**About this exercise:**
The entries follow. Copy every line in which "neighbour" appears.

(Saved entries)
━━━━━━━━━━━━━━━━

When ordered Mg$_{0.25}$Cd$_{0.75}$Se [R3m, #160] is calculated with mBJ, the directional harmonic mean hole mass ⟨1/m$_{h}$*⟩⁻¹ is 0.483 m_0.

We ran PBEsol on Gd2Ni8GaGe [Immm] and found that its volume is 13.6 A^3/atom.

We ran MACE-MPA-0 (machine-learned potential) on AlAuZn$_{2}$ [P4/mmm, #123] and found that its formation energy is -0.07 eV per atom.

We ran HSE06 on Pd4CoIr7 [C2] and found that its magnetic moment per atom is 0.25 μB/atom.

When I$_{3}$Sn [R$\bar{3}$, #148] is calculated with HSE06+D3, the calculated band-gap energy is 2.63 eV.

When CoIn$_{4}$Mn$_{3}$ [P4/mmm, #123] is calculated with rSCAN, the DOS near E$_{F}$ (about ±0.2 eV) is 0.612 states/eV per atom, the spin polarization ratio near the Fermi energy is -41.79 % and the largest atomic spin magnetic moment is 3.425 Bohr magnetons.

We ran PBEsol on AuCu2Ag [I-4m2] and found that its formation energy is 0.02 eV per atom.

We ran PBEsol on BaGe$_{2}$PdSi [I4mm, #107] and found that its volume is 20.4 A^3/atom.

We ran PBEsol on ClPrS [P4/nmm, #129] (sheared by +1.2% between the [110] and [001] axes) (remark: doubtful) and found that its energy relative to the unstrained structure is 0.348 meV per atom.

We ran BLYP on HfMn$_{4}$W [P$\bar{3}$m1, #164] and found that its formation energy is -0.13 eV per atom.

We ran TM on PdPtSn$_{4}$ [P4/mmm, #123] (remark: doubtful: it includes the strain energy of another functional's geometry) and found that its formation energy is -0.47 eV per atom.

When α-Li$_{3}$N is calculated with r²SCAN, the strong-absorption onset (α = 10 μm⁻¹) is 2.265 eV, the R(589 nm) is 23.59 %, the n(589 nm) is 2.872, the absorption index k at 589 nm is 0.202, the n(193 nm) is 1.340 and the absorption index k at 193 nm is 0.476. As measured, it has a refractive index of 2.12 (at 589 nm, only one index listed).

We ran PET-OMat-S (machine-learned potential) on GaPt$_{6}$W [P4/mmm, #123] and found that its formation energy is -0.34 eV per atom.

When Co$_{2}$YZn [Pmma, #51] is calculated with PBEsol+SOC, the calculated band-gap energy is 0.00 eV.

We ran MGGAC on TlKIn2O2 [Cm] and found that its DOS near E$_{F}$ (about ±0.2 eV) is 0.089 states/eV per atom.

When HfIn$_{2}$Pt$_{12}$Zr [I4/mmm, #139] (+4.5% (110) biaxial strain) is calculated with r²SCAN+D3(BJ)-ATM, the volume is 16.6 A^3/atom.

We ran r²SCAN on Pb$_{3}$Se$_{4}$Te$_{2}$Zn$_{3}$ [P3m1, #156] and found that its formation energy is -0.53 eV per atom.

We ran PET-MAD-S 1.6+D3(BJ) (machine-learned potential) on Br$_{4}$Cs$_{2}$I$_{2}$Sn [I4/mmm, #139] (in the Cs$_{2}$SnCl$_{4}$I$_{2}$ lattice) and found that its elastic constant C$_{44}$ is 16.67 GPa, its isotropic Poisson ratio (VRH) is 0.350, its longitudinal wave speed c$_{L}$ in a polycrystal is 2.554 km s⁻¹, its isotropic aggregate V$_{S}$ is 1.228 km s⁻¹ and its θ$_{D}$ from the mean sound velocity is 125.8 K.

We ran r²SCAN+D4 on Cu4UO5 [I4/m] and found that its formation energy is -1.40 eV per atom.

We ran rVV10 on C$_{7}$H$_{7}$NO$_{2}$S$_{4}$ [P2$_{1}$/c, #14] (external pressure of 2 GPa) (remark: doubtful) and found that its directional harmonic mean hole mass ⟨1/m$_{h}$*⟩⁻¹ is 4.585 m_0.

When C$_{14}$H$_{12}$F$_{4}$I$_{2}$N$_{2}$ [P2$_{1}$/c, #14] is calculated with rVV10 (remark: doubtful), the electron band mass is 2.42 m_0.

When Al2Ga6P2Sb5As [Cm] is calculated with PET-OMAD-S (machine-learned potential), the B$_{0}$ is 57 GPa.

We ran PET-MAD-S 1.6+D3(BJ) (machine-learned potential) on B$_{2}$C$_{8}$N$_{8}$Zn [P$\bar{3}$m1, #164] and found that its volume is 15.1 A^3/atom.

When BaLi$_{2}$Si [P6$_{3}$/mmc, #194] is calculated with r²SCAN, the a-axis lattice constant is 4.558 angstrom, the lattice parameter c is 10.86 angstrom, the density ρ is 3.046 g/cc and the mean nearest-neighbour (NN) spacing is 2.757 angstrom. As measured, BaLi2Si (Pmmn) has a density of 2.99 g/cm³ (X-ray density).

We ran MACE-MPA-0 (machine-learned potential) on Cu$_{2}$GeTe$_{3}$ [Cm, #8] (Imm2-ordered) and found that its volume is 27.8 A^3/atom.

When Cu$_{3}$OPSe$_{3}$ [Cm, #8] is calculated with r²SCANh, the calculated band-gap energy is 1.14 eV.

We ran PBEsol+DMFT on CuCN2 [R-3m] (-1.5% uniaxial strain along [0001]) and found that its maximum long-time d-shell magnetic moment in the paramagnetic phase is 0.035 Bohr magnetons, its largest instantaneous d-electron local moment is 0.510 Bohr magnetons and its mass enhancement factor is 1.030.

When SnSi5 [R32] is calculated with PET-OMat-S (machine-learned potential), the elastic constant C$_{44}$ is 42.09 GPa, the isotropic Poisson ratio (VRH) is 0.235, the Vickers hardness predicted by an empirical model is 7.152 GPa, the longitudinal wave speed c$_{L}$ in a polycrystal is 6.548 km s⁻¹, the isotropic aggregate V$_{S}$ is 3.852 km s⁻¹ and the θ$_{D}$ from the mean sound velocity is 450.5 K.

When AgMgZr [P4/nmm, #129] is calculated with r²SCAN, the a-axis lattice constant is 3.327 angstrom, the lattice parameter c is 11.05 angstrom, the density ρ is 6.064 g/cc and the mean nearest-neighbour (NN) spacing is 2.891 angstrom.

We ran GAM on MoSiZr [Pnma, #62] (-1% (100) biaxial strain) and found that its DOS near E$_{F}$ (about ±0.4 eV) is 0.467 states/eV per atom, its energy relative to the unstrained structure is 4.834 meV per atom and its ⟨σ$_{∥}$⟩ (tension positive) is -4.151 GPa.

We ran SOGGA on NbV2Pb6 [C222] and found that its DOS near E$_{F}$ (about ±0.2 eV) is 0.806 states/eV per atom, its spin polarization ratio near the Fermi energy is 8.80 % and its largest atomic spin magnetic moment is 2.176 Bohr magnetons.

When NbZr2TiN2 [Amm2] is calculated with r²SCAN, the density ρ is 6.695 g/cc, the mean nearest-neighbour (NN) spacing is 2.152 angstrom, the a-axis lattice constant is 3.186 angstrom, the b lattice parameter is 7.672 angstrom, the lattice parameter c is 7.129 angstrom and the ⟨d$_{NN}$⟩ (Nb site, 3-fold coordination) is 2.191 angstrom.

━━━━━━━━━━━━━━━━

**Solution for this exercise:**
When BaLi$_{2}$Si [P6$_{3}$/mmc, #194] is calculated with r²SCAN, the a-axis lattice constant is 4.558 angstrom, the lattice parameter c is 10.86 angstrom, the density ρ is 3.046 g/cc and the mean nearest-neighbour (NN) spacing is 2.757 angstrom. As measured, BaLi2Si (Pmmn) has a density of 2.99 g/cm³ (X-ray density).
When AgMgZr [P4/nmm, #129] is calculated with r²SCAN, the a-axis lattice constant is 3.327 angstrom, the lattice parameter c is 11.05 angstrom, the density ρ is 6.064 g/cc and the mean nearest-neighbour (NN) spacing is 2.891 angstrom.
When NbZr2TiN2 [Amm2] is calculated with r²SCAN, the density ρ is 6.695 g/cc, the mean nearest-neighbour (NN) spacing is 2.152 angstrom, the a-axis lattice constant is 3.186 angstrom, the b lattice parameter is 7.672 angstrom, the lattice parameter c is 7.129 angstrom and the ⟨d$_{NN}$⟩ (Nb site, 3-fold coordination) is 2.191 angstrom.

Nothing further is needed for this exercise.